### EXERCISE OBJECTIVE
Locate the line that contains "We ran ML-r2SCAN+rVV10 on 2L-Sb2S" in the entries below, then repeat it and every following line through the line that contains "We ran ML-r²SCAN on GeTeSe", exactly, and no others.

### RECORDS FOR THE EXERCISE
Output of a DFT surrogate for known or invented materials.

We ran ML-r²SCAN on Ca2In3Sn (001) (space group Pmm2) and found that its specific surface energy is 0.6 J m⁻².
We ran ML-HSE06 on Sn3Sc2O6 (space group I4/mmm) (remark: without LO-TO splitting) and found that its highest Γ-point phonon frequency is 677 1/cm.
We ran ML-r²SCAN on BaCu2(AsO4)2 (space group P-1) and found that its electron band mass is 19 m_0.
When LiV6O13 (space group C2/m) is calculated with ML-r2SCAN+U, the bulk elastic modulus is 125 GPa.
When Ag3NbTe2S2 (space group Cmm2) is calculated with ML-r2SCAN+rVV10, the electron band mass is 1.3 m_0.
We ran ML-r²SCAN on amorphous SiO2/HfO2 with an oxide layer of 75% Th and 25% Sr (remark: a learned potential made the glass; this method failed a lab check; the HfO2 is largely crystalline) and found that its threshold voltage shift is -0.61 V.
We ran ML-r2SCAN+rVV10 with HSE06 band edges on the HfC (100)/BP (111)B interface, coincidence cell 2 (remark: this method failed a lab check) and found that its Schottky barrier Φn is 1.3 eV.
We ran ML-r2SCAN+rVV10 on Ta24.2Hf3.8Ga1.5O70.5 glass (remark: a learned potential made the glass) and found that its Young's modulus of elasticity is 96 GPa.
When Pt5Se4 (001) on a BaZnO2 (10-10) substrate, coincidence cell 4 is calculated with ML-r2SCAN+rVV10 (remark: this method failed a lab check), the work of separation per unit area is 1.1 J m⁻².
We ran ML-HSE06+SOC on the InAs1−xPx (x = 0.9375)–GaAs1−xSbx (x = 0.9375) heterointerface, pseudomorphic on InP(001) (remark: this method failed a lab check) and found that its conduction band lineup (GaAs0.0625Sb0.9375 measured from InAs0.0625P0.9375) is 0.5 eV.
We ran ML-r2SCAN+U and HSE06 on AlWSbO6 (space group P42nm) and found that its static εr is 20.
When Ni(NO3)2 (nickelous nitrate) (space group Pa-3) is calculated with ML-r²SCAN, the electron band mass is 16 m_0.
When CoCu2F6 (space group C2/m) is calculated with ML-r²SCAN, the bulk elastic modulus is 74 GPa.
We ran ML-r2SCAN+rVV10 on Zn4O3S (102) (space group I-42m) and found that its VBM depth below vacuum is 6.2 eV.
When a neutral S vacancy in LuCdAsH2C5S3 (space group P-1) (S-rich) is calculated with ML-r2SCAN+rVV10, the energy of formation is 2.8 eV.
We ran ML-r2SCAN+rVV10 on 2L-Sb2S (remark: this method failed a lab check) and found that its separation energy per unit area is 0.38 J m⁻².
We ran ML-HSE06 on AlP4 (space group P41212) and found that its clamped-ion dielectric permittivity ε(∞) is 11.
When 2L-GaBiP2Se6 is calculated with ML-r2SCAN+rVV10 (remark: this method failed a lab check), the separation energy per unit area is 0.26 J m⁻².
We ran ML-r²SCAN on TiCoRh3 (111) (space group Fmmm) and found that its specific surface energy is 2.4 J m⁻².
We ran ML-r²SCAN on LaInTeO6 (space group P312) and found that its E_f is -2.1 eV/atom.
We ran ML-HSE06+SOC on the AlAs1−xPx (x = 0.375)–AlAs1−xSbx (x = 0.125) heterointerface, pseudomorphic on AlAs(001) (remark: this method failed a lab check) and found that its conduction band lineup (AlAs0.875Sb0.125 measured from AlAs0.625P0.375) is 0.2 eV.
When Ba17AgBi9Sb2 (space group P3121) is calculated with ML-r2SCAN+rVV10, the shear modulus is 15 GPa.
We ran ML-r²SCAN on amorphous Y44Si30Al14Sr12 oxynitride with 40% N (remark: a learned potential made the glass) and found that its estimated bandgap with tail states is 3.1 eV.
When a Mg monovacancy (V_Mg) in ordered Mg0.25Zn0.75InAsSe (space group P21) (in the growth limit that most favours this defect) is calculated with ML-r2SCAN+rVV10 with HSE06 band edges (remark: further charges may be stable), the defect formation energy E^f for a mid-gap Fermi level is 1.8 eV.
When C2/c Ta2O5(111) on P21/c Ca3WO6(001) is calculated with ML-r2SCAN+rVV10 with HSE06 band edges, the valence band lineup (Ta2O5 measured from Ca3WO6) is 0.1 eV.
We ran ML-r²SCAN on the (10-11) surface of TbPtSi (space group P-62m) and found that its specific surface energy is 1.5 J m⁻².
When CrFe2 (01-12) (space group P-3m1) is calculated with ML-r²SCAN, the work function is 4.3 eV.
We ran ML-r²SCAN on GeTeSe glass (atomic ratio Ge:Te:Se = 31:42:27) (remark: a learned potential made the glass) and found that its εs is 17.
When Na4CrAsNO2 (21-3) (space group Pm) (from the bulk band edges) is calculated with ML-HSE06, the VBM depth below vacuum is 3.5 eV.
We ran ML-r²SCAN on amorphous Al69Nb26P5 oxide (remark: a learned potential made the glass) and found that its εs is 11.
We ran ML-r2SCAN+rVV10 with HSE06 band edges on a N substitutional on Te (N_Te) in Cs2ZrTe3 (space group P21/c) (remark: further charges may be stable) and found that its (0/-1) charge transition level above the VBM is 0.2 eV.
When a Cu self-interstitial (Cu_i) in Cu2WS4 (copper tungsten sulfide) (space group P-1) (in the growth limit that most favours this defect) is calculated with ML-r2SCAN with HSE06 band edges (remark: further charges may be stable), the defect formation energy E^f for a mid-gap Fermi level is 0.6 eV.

### RESULT FOR THIS EXERCISE
We ran ML-r2SCAN+rVV10 on 2L-Sb2S (remark: this method failed a lab check) and found that its separation energy per unit area is 0.38 J m⁻².
We ran ML-HSE06 on AlP4 (space group P41212) and found that its clamped-ion dielectric permittivity ε(∞) is 11.
When 2L-GaBiP2Se6 is calculated with ML-r2SCAN+rVV10 (remark: this method failed a lab check), the separation energy per unit area is 0.26 J m⁻².
We ran ML-r²SCAN on TiCoRh3 (111) (space group Fmmm) and found that its specific surface energy is 2.4 J m⁻².
We ran ML-r²SCAN on LaInTeO6 (space group P312) and found that its E_f is -2.1 eV/atom.
We ran ML-HSE06+SOC on the AlAs1−xPx (x = 0.375)–AlAs1−xSbx (x = 0.125) heterointerface, pseudomorphic on AlAs(001) (remark: this method failed a lab check) and found that its conduction band lineup (AlAs0.875Sb0.125 measured from AlAs0.625P0.375) is 0.2 eV.
When Ba17AgBi9Sb2 (space group P3121) is calculated with ML-r2SCAN+rVV10, the shear modulus is 15 GPa.
We ran ML-r²SCAN on amorphous Y44Si30Al14Sr12 oxynitride with 40% N (remark: a learned potential made the glass) and found that its estimated bandgap with tail states is 3.1 eV.
When a Mg monovacancy (V_Mg) in ordered Mg0.25Zn0.75InAsSe (space group P21) (in the growth limit that most favours this defect) is calculated with ML-r2SCAN+rVV10 with HSE06 band edges (remark: further charges may be stable), the defect formation energy E^f for a mid-gap Fermi level is 1.8 eV.
When C2/c Ta2O5(111) on P21/c Ca3WO6(001) is calculated with ML-r2SCAN+rVV10 with HSE06 band edges, the valence band lineup (Ta2O5 measured from Ca3WO6) is 0.1 eV.
We ran ML-r²SCAN on the (10-11) surface of TbPtSi (space group P-62m) and found that its specific surface energy is 1.5 J m⁻².
When CrFe2 (01-12) (space group P-3m1) is calculated with ML-r²SCAN, the work function is 4.3 eV.
We ran ML-r²SCAN on GeTeSe glass (atomic ratio Ge:Te:Se = 31:42:27) (remark: a learned potential made the glass) and found that its εs is 17.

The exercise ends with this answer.